Try it:
Here is a block of records. Copy every one of them exactly.

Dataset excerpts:
........
First-principles data

Ir4Pt [#87] by r²SCAN -> average Bader charge of Ir 0.04 e, average Bader charge of Pt -0.15 e
RbUOCl4 [#12] by r2SCAN+rVV10 -> average Bader charge of Rb 0.87 e, average Bader charge of U 2.67 e, average Bader charge of O -1.08 e, average Bader charge of Cl -0.62 e
UGeSe [I4/mmm] by r²SCAN -> average Bader charge of U 1.69 e, average Bader charge of Ge -0.60 e, average Bader charge of Se -1.10 e
YNi12 [#139] by r²SCAN -> average Bader charge of Y 1.77 e, average Bader charge of Ni -0.15 e
YSc6Hf2 [P-6m2] by r²SCAN -> average Bader charge of Sc 0.54 e, average Bader charge of Hf -1.36 e
La2IrIn8 [#123] by r²SCAN -> average Bader charge of La 1.24 e, average Bader charge of Ir -1.36 e, average Bader charge of In -0.14 e
orthorhombic Bi4Ti3O12 [#41] by r²SCAN -> average Bader charge of Bi 1.98 e, average Bader charge of Ti 2.31 e, average Bader charge of O -1.24 e
Zn2VWO6 [#14] by r2SCAN+U -> average Bader charge of Zn 1.36 e, average Bader charge of V 1.97 e, average Bader charge of W 2.88 e, average Bader charge of O -1.26 e
Y6AsTe2Se3 [#12] by r2SCAN+rVV10 -> average Bader charge of Y 1.67 e, average Bader charge of As -2.09 e, average Bader charge of Te -1.46 e, average Bader charge of Se -1.67 e
ordered YMg1.5Zn1.5 [#160] by r²SCAN -> average Bader charge of Y 1.35 e, average Bader charge of Mg 1.08 e, average Bader charge of Zn -1.98 e
Sr3Ni4Cu4 [I-43m] by r²SCAN -> average Bader charge of Sr 1.31 e, average Bader charge of Ni -0.42 e, average Bader charge of Cu -0.56 e
NaLi3MnH6 [#166] by r²SCAN -> average Bader charge of Na 0.86 e, average Bader charge of Li 0.87 e, average Bader charge of Mn 0.49 e, average Bader charge of H -0.66 e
........
Task solution:
First-principles data

Ir4Pt [#87] by r²SCAN -> average Bader charge of Ir 0.04 e, average Bader charge of Pt -0.15 e
RbUOCl4 [#12] by r2SCAN+rVV10 -> average Bader charge of Rb 0.87 e, average Bader charge of U 2.67 e, average Bader charge of O -1.08 e, average Bader charge of Cl -0.62 e
UGeSe [I4/mmm] by r²SCAN -> average Bader charge of U 1.69 e, average Bader charge of Ge -0.60 e, average Bader charge of Se -1.10 e
YNi12 [#139] by r²SCAN -> average Bader charge of Y 1.77 e, average Bader charge of Ni -0.15 e
YSc6Hf2 [P-6m2] by r²SCAN -> average Bader charge of Sc 0.54 e, average Bader charge of Hf -1.36 e
La2IrIn8 [#123] by r²SCAN -> average Bader charge of La 1.24 e, average Bader charge of Ir -1.36 e, average Bader charge of In -0.14 e
orthorhombic Bi4Ti3O12 [#41] by r²SCAN -> average Bader charge of Bi 1.98 e, average Bader charge of Ti 2.31 e, average Bader charge of O -1.24 e
Zn2VWO6 [#14] by r2SCAN+U -> average Bader charge of Zn 1.36 e, average Bader charge of V 1.97 e, average Bader charge of W 2.88 e, average Bader charge of O -1.26 e
Y6AsTe2Se3 [#12] by r2SCAN+rVV10 -> average Bader charge of Y 1.67 e, average Bader charge of As -2.09 e, average Bader charge of Te -1.46 e, average Bader charge of Se -1.67 e
ordered YMg1.5Zn1.5 [#160] by r²SCAN -> average Bader charge of Y 1.35 e, average Bader charge of Mg 1.08 e, average Bader charge of Zn -1.98 e
Sr3Ni4Cu4 [I-43m] by r²SCAN -> average Bader charge of Sr 1.31 e, average Bader charge of Ni -0.42 e, average Bader charge of Cu -0.56 e
NaLi3MnH6 [#166] by r²SCAN -> average Bader charge of Na 0.86 e, average Bader charge of Li 0.87 e, average Bader charge of Mn 0.49 e, average Bader charge of H -0.66 e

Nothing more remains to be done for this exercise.